WHAT IS REQUIRED: Every line with the string "When" in it belongs in your answer, so copy them all from the data.
*-*-*
CdMg₂PbTeSSe₂ (P1, triclinic) by r²SCAN+rVV10 (remark: doubtful: it includes the strain energy of another functional's geometry) => ΔE<sub>mix</sub> vs. Cm PbCd<sub>3</sub>TeSSe<sub>2</sub> and Cm PbMg<sub>3</sub>TeSSe<sub>2</sub> 0.945 meV/atom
DFT results

1. M'-TaYO4 (P2/c, No. 13), V_O[0] center, under oxygen-rich conditions: DFT (r2SCAN) energy of formation 6.34 eV
2. AgCuZnGeTe4 (I-4), neutral Ag vacancy, Ag-rich: r2SCAN+rVV10 energy of formation 0.28 eV
3. GaTi8N4 (I4/m), neutral N vacancy, N-rich: DFT (r2SCAN) energy of formation 4.39 eV
4. Ti2BaNa4Si10B2O30 (P-1, No. 2), V_O[0] center, under oxygen-rich conditions: DFT (r2SCAN) energy of formation 5.28 eV
5. monoclinic Nb6C5, V_C[0] center, under carbon-rich conditions: DFT (r2SCAN) energy of formation 1.21 eV
6. AlInSe3 (P61, No. 169), V_Al[0] center, under aluminum-rich conditions: DFT (r2SCAN) energy of formation 4.45 eV
7. CuYTe2 (P2/m, No. 10), V_Cu[0] center, under copper-rich conditions: DFT (r2SCAN) energy of formation -0.09 eV
8. spinel Rh2CoO4, V_O[0] center, under oxygen-rich conditions: DFT (r2SCAN) energy of formation 3.37 eV
9. FeBiBa2S5 (Pnma, No. 62), V_Bi[0] center, under bismuth-rich conditions: r2SCAN+rVV10 energy of formation 2.81 eV
10. Zn2Rh3Ti (Cmmm, No. 65), V_Zn[0] center, under zinc-rich conditions: DFT (r2SCAN) energy of formation 2.61 eV
11. CdRu2Tm3 (P4/mmm, No. 123), V_Tm[0] center, under thulium-rich conditions: DFT (r2SCAN) energy of formation 3.43 eV
12. Rb2Ge2S5 (C2/c, No. 15), V_S[0] center, under sulfur-rich conditions: r2SCAN+rVV10 energy of formation 1.17 eV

Computed values

When LaGa3Al [I4mm] is calculated with PBEsol, the resistivity ρ at 300 K is 25.4 micro-ohm cm.

When VMoIrRh [Pmmm] is calculated with PBEsol, the resistivity ρ at 300 K is 12.7 micro-ohm cm.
*-*-*
SOLUTION BELOW:
When LaGa3Al [I4mm] is calculated with PBEsol, the resistivity ρ at 300 K is 25.4 micro-ohm cm.
When VMoIrRh [Pmmm] is calculated with PBEsol, the resistivity ρ at 300 K is 12.7 micro-ohm cm.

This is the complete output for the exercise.